Repeat the entries verbatim.

(Saved entries)
= = = =
orthorhombic VB (Pnma, orthorhombic)
functional: HSE
N(E) within ~0.4 eV of EF: 0.186 states/eV per atom
Voigt–Reuss–Hill shear modulus: 263.3 GPa
VRH-averaged elastic modulus E: 613.4 GPa
Poisson's ratio νH in the Hill approximation: 0.165
speed of sound (longitudinal, polycrystalline): 10.63 km/s
transverse acoustic velocity vT in polycrystalline form: 6.735 km/s

tetragonal FePd9Ag2 (P4/mmm, tetragonal)
functional: MS0
N(E) within ~0.4 eV of EF: 0.800 states/eV per atom
spin polarisation of the electronic states near the Fermi level: -23.40 %
maximum site-projected spin moment: 3.493 μB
= = = =
(Reply)
orthorhombic VB (Pnma, orthorhombic)
functional: HSE
N(E) within ~0.4 eV of EF: 0.186 states/eV per atom
Voigt–Reuss–Hill shear modulus: 263.3 GPa
VRH-averaged elastic modulus E: 613.4 GPa
Poisson's ratio νH in the Hill approximation: 0.165
speed of sound (longitudinal, polycrystalline): 10.63 km/s
transverse acoustic velocity vT in polycrystalline form: 6.735 km/s

tetragonal FePd9Ag2 (P4/mmm, tetragonal)
functional: MS0
N(E) within ~0.4 eV of EF: 0.800 states/eV per atom
spin polarisation of the electronic states near the Fermi level: -23.40 %
maximum site-projected spin moment: 3.493 μB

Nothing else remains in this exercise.